Your objective
Word for word, restate the lines from the one holding "This section concerns" through the end of the data below, including both endpoints and nothing more.

Information provided
[Start of section]
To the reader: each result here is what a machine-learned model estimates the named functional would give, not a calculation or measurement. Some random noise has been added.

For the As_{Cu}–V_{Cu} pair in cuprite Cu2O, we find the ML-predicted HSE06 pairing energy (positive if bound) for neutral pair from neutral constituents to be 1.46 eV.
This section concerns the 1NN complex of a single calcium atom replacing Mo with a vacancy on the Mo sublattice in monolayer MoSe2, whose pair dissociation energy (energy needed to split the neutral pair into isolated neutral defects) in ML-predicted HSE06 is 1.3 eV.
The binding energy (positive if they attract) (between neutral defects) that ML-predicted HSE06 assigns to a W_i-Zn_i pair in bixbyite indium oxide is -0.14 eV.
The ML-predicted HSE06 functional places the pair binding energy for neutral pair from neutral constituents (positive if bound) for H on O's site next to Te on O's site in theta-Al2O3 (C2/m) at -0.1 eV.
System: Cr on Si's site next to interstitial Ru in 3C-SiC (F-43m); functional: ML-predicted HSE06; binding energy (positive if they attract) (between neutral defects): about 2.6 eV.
[End of section]
Result of this task
This section concerns the 1NN complex of a single calcium atom replacing Mo with a vacancy on the Mo sublattice in monolayer MoSe2, whose pair dissociation energy (energy needed to split the neutral pair into isolated neutral defects) in ML-predicted HSE06 is 1.3 eV.
The binding energy (positive if they attract) (between neutral defects) that ML-predicted HSE06 assigns to a W_i-Zn_i pair in bixbyite indium oxide is -0.14 eV.
The ML-predicted HSE06 functional places the pair binding energy for neutral pair from neutral constituents (positive if bound) for H on O's site next to Te on O's site in theta-Al2O3 (C2/m) at -0.1 eV.
System: Cr on Si's site next to interstitial Ru in 3C-SiC (F-43m); functional: ML-predicted HSE06; binding energy (positive if they attract) (between neutral defects): about 2.6 eV.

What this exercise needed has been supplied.